PROBLEM. Check every line below for the word "hybrid" and copy each one that has it.

DATA SUPPLIED.
Estimates from a network trained on simulations for real and hypothetical materials.

[ML-r²SCAN] GaZn2Co2 (P3m1): estimated bandgap energy = 0.0 eV
[ML-r²SCAN] Mg2TaN3 (Cmc21): estimated bandgap energy = 3.5 eV
[ML-r2SCAN+rVV10] C7H16BrN3SSn (P-1): estimated bandgap energy = 3.5 eV
[ML-r2SCAN+rVV10] Ti6Mn2HgO16 (Immm): estimated bandgap energy = 1.0 eV
[ML-r²SCAN] Sr2Ca12As6Pd2Se5 (C2/c): estimated bandgap energy = 1.0 eV
[ML-r²SCAN] Pd2Sn3Al6YLa2 (R-3m): estimated bandgap energy = 0.0 eV
[ML-revTPSS] ZrMnNaS3 (Cmcm): estimated bandgap energy = 0.0 eV
[ML-r²SCAN] Sr3Ca12Mg (P4/mmm): estimated bandgap energy = 0.0 eV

tetragonal Mg3Ag7Zn2 [I4/mmm] | ML-r2SCAN (remark: without LO-TO splitting) | highest Γ-point phonon frequency: 244 1/cm
monoclinic BaAl4Te7 [Pc] | ML-r2SCAN+rVV10 (remark: without LO-TO splitting) | highest Γ-point phonon frequency: 374 1/cm
monoclinic ZrTiV3Si4 [P21/c] | ML-r2SCAN (remark: without LO-TO splitting) | highest Γ-point phonon frequency: 489 1/cm
Ca2Ti3O8 [P31c] | ML-r2SCANh (remark: without LO-TO splitting) | highest Γ-point phonon frequency: 749 1/cm
ZrW2O8 [P213] | ML-r2SCANh (remark: without LO-TO splitting) | highest Γ-point phonon frequency: 1071 1/cm
orthorhombic La4Ge8Rh [Cmce] | ML-r2SCAN (remark: without LO-TO splitting) | highest Γ-point phonon frequency: 238 1/cm
tetragonal Nb2CrPtSn2 [I-42d] | ML-r2SCAN (remark: without LO-TO splitting) | highest Γ-point phonon frequency: 266 1/cm
monoclinic SrZrN2 [C2] | ML-r2SCAN (remark: without LO-TO splitting) | highest Γ-point phonon frequency: 739 1/cm
monoclinic NdAc7O8Te4 [P21/m] | ML-B3LYP (remark: without LO-TO splitting) | highest Γ-point phonon frequency: 510 1/cm
Cs4KRb3Pb4F24 [P21/c] | ML-r2SCAN (remark: without LO-TO splitting) | highest Γ-point phonon frequency: 531 1/cm
brucite-type Co(OH)2 | ML-r2SCAN+U+rVV10 (remark: without LO-TO splitting) | highest Γ-point phonon frequency: 3775 1/cm
triclinic C18H12FNO3 [P-1] | ML-r2SCAN+rVV10 (remark: without LO-TO splitting) | highest Γ-point phonon frequency: 3158 1/cm
orthorhombic Nb14S5 [Pnma] | ML-r2SCAN (remark: without LO-TO splitting) | highest Γ-point phonon frequency: 398 1/cm
monoclinic Mg4FeCoH8 [C2/c] | ML-r2SCAN (remark: without LO-TO splitting) | highest Γ-point phonon frequency: 1731 1/cm
TiMnNbP2Ru3O12 [P4/mmm] | ML-r2SCAN+U (remark: without LO-TO splitting) | highest Γ-point phonon frequency: 993 1/cm
Mg3(PO4)2 [P21/c] | ML-r2SCAN+U (remark: without LO-TO splitting) | highest Γ-point phonon frequency: 1166 1/cm
rhombohedral KNb2BiO7 [R3] | ML-r2SCAN (remark: without LO-TO splitting) | highest Γ-point phonon frequency: 878 1/cm
Cd2NiTa2O8 [C2/c] | ML-r2SCAN+U (remark: without LO-TO splitting) | highest Γ-point phonon frequency: 824 1/cm
monoclinic CaBaNiFeO6 [Pc] | ML-r2SCAN+U (remark: without LO-TO splitting) | highest Γ-point phonon frequency: 641 1/cm
tetragonal Hf2SnSe3O3 [P42/mnm] | ML-r2SCANh (remark: without LO-TO splitting) | highest Γ-point phonon frequency: 655 1/cm
trigonal Y2LuN3 [P-3m1] | ML-r2SCAN (remark: without LO-TO splitting) | highest Γ-point phonon frequency: 547 1/cm
monoclinic RbBaPbF5 [Cc] | ML-r2SCAN+U (remark: without LO-TO splitting) | highest Γ-point phonon frequency: 356 1/cm
tetragonal ZnTl2Te4 [I-4] | ML-r2SCAN+rVV10 (remark: without LO-TO splitting) | highest Γ-point phonon frequency: 174 1/cm
BaCaCo2Cu2F12 [C2] | ML-r2SCAN+U (remark: without LO-TO splitting) | highest Γ-point phonon frequency: 509 1/cm
ZrTaO4 [C2/m] | ML-r2SCAN+U (remark: without LO-TO splitting) | highest Γ-point phonon frequency: 812 1/cm
monoclinic SrCaScBiO5 [P21/c] | ML-r2SCAN (remark: without LO-TO splitting) | highest Γ-point phonon frequency: 630 1/cm
cubic Ti3CO4 [F-43m] | ML-r2SCAN (remark: without LO-TO splitting) | highest Γ-point phonon frequency: 829 1/cm
GdY2IrO6 [P2/m] | ML-r2SCAN (remark: without LO-TO splitting) | highest Γ-point phonon frequency: 666 1/cm
rhombohedral MgBi2O4 [R-3m] | ML-r2SCAN+rVV10 (remark: without LO-TO splitting) | highest Γ-point phonon frequency: 655 1/cm
MoCu2F6 [C2/m] | ML-r2SCAN (remark: without LO-TO splitting) | highest Γ-point phonon frequency: 545 1/cm
Li2LaIrH8 [P-4] | ML-r2SCAN (remark: without LO-TO splitting) | highest Γ-point phonon frequency: 1950 1/cm
orthorhombic WMo2Ni3Pd3 [Pmmm] | ML-r2SCAN (remark: without LO-TO splitting) | highest Γ-point phonon frequency: 266 1/cm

{"formula": "(114)-oriented Al4ZnPd2Zr surface", "sg": "No. 139", "xc": "ML-r2SCAN", "adsorption energy E_ads of H at the r2SCAN level [eV]": -0.59}
{"formula": "Zr8B2CN", "sg": "P2/m", "case": "(001) surface", "xc": "ML-BEEF-vdW, on RPBE's structures", "E_ads(H) from BEEF-vdW [eV]": -1.24}
{"formula": "(-111)-oriented Ni7ZrSi8 surface", "sg": "No. 2", "xc": "ML-RPBE", "RPBE adsorption energy of O [eV]": -1.31}
{"formula": "(110)-oriented Zr2ZnHgO6 surface", "sg": "No. 15", "xc": "an ML model of the study of adsorption in HSE06+D4 (starting from r²SCAN's structures)", "OH adsorption energy (HSE06+D4) [eV]": 1.88}
{"formula": "(10-12)-oriented Mg3PO4 surface", "sg": "No. 164", "xc": "an ML model of the study of adsorption in HSE06 (starting from r²SCAN's structures)", "energy of hydrogen adsorption with the Heyd–Scuseria–Ernzerhof (HSE06) functional [eV]": -0.43}
{"formula": "(0001)-oriented Ag12La2As7 surface", "sg": "No. 174", "xc": "ML-r2SCAN", "adsorption energy E_ads of H at the r2SCAN level [eV]": -0.23}
{"formula": "Ir4Pd5", "sg": "I4/mmm", "case": "(301) surface", "xc": "an ML model of the study of adsorption in HSE06+D4 (starting from r²SCAN's structures)", "H2O adsorption energy (HSE06+D4) [eV]": -0.74}
{"formula": "(001)-oriented HfYN2 surface", "sg": "No. 59", "xc": "an ML model of the study of adsorption in HSE06+D4 (starting from r²SCAN's structures)", "E_ads(N) from HSE06+D4 [eV]": -0.01}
Output of a DFT surrogate for known or invented materials (not simulated directly)

formula  space group  case  theory  remark  result
Li4Ga3Ce3O12Cl  P-43n, No. 218  -  ML-r²SCAN  -  E_f -2.7 eV atom⁻¹
Hf6U2Al9P3Ru14  Im-3m, No. 229  -  ML-r²SCAN  -  compression modulus 196 GPa
Sn3O4  P21/c  Cl on O's site  ML-HSE  further charges may be stable  (−/0) CTL above the VBM 2.4 eV
Mg2Mn3GaPt4Rh2  R3, No. 146  -  ML-r²SCAN  -  bulk resistivity at room temperature 26 micro-ohm cm
Cu2CdSnTeSe3  Cm, No. 8  N at the Se position (N_Se)  ML-r²SCAN+rVV10 with HSE06 band edges  further charges may be stable  (−/0) CTL above the VBM 0.0 eV
Na2HfF6 (sodium hexafluorohafnate)  P-3m1, No. 164  (0001) surface  ML-r²SCAN+rVV10  -  ionization potential 9.2 eV
tetragonal BiOF(001) covered by orthorhombic SrSnO3(010)  -  -  ML-r²SCAN+rVV10 with HSE06 band edges  -  valence band discontinuity ΔE_v (positive if higher in SrSnO3) 0.7 eV
amorphous Si83Mg17 oxide  -  -  ML-r²SCAN  a learned potential made the glass  static dielectric constant ε_0 4.7
β-Ga1.75Al0.25O3/β-Ga2O3, coherently strained to (001)-oriented β-Al1.25In0.25Ga0.5O3  -  -  an ML model of a dielectric-dependent hybrid+SOC  this method failed a lab check  valence band discontinuity ΔE_v (positive if higher in β-Al0.25Ga1.75O3) 0.0 eV
BaBe3O4  Cmmm  N on O's site, in the growth that favours it most  ML-r²SCAN with HSE06 band edges  further charges may be stable  defect formation energy with E_F halfway between the VBM and CBM 1.6 eV
ZnAl2SiN4  Pmc21  (012) surface  ML-r²SCAN+rVV10  -  ionization potential 5.5 eV
InGa7(BAs4O16)(AsO4)5  C2, No. 5  -  ML-r²SCAN  -  modulus of elasticity in shear 30 GPa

Surrogate-model predictions for real and hypothetical materials (not calculations):

| Formula | Space group | System | Method | Remark | Result |
|---|---|---|---|---|---|
| Pd2BaO3 | No. 141 | - | ML-DFT-r2SCAN | - | modulus of rigidity 27.2 GPa |
| non-crystalline (Ta2O5)0.55(P2O5)0.45 | - | - | ML-r2SCAN+rVV10 | a learned potential made the glass | Young's modulus of elasticity 72 GPa |
| BeS | No. 186 | F substituting for S (FS) | ML-r2SCAN+rVV10 with HSE06 band edges | further charges may be stable | trap level E_t − E_v (+/0) 3.57 eV |
| Sc2Fe6Ir3Pt | Cmmm | - | ML-DFT-r2SCAN | - | bulk resistivity at room temperature 30.7 uOhm cm |
| Cr5KS8 | No. 12 | one potassium and one sulfur atom with their lattice sites swapped, charge: 0 | ML-DFT-r2SCAN | - | total energy change on exchanging the positions of two nearby atoms 5.90 eV |
| F-43m GaAs(110) on P21/c SrBiO3(10-1) | - | - | ML-r2SCAN+rVV10 with HSE06 band edges | - | VBM of GaAs relative to SrBiO3 0.67 eV |
| AgInEr2Se5 | No. 122 | - | ML-DFT-r2SCAN | without LO-TO splitting | ω_max(Γ) 222 cm⁻¹ |
| GaAs0.5Sb0.5/AlAs0.5625Sb0.4375 on GaSb(001) | - | - | ML-HSE06+SOC | this method failed a lab check | VBM of GaAs0.5Sb0.5 relative to AlAs0.5625Sb0.4375 0.49 eV |
| Mg2La/GaP(001) Schottky junction | - | - | ML-r2SCAN with HSE06 band edges | this method failed a lab check | n-type Schottky barrier height 0.88 eV |
| Os(0001)/ML α-In2Se3 (tetrahedral In down) | - | - | ML-r2SCAN+rVV10 with HSE06 band edges | this method failed a lab check | n-type Schottky barrier height 0.13 eV |
| a-Ca70Ti17Y13 (at.%) | - | - | ML-DFT-r2SCAN | a learned potential made the glass | formation energy per atom 0.18 eV atom⁻¹ |
| ScH2/Ge(110) Schottky junction | - | - | ML-r2SCAN with HSE06 band edges | this method failed a lab check | n-type Schottky barrier height 0.51 eV |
# Approximate values from a learned model for possibly hypothetical materials (not first-principles results)

formula; space group; case; method; remark; result
Cd2Ge2As3P; C2; interstitial Li; ML-r2SCAN+rVV10 with HSE06 band edges; further charges may be stable; trap level E_t − E_v (+/0) 0.80 eV
amorphous Si58Sr30Ta12 oxide; -; -; an ML model of a learned potential; -; mass density 3.71 g/cm^3
InSb0.3125As0.6875/InAs interface, strained to InAs (001); -; -; ML-HSE06 + spin-orbit coupling; this method failed a lab check; conduction-band edge of InAs above that of InAs0.6875Sb0.3125 -0.11 eV
crystalline TaTi–a-Al2O3 interface; -; -; ML-r2SCAN; "a learned potential made the glass; this method failed a lab check"; effective work function 3.81 eV
barium monoselenide (BaSe); No. 225; rubidium at the barium position; ML-r2SCAN+rVV10 with HSE06 band edges; further charges may be stable; trap level E_t − E_v (0/−) 0.34 eV
Hf2Zr7Al5Si4N; I4/mmm; -; ML-r2SCAN; -; estimated electronic band gap 0.00 eV
film of ScH2 on Ge(001); -; -; ML-r2SCAN with HSE06 band edges; this method failed a lab check; electron Schottky barrier 0.38 eV
AgBi2InS5; No. 36; temperature: 300; ML-r2SCAN; -; isotope-pure κ_ph at T = 300 K, averaged over directions (BTE, r2SCAN) 0.66 W/mK
YB3O6; Ibam; Si on B's site; ML-HSE06; further charges may be stable; trap level E_t − E_v (0/−) 4.79 eV
HgZn2Be2S5; C2; Hg and Be on each other's sites, charge: 0; ML-r2SCAN+rVV10; -; E_f (close antisite pair) 0.20 eV
amorphous Zr55Si45 oxide; -; -; ML-r2SCAN with HSE06's shift; "a learned potential made the glass; this method failed a lab check"; estimated Tauc-plot optical bandgap 5.48 eV
Zr2Br3NF2; No. 123; -; ML-r2SCAN; -; orientation-averaged linear expansion coefficient α(300 K) 16.1 ×10⁻⁶ K⁻¹
AlP0.8125Sb0.1875/Zn0.6875Cd0.1875Mg0.125S0.75Te0.25 on GaAs(001); -; -; ML-HSE06 + spin-orbit coupling; this method failed a lab check; conduction-band edge of Zn0.6875Cd0.1875Mg0.125S0.75Te0.25 above that of AlP0.8125Sb0.1875 0.07 eV
InB7N8; No. 8; -; ML-r2SCAN; -; orientation-averaged linear expansion coefficient α(300 K) 2.7 ×10⁻⁶ K⁻¹
KTaO3/Na0.5K0.5TaO3 interface, strained to KSbO3 (001); -; -; an ML model of a dielectric-dependent hybrid + spin-orbit coupling; this method failed a lab check; valence-band edge of KTaO3 above that of K0.5Na0.5TaO3 -0.02 eV
non-crystalline Si0.43Mg0.2La0.2Al0.17O0.646N0.646; -; -; ML-r2SCAN with HSE06's shift; "a learned potential made the glass; this method failed a lab check"; estimated Tauc-plot optical bandgap 4.39 eV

SOLUTION FOR THIS EXERCISE.
β-Ga1.75Al0.25O3/β-Ga2O3, coherently strained to (001)-oriented β-Al1.25In0.25Ga0.5O3  -  -  an ML model of a dielectric-dependent hybrid+SOC  this method failed a lab check  valence band discontinuity ΔE_v (positive if higher in β-Al0.25Ga1.75O3) 0.0 eV
KTaO3/Na0.5K0.5TaO3 interface, strained to KSbO3 (001); -; -; an ML model of a dielectric-dependent hybrid + spin-orbit coupling; this method failed a lab check; valence-band edge of KTaO3 above that of K0.5Na0.5TaO3 -0.02 eV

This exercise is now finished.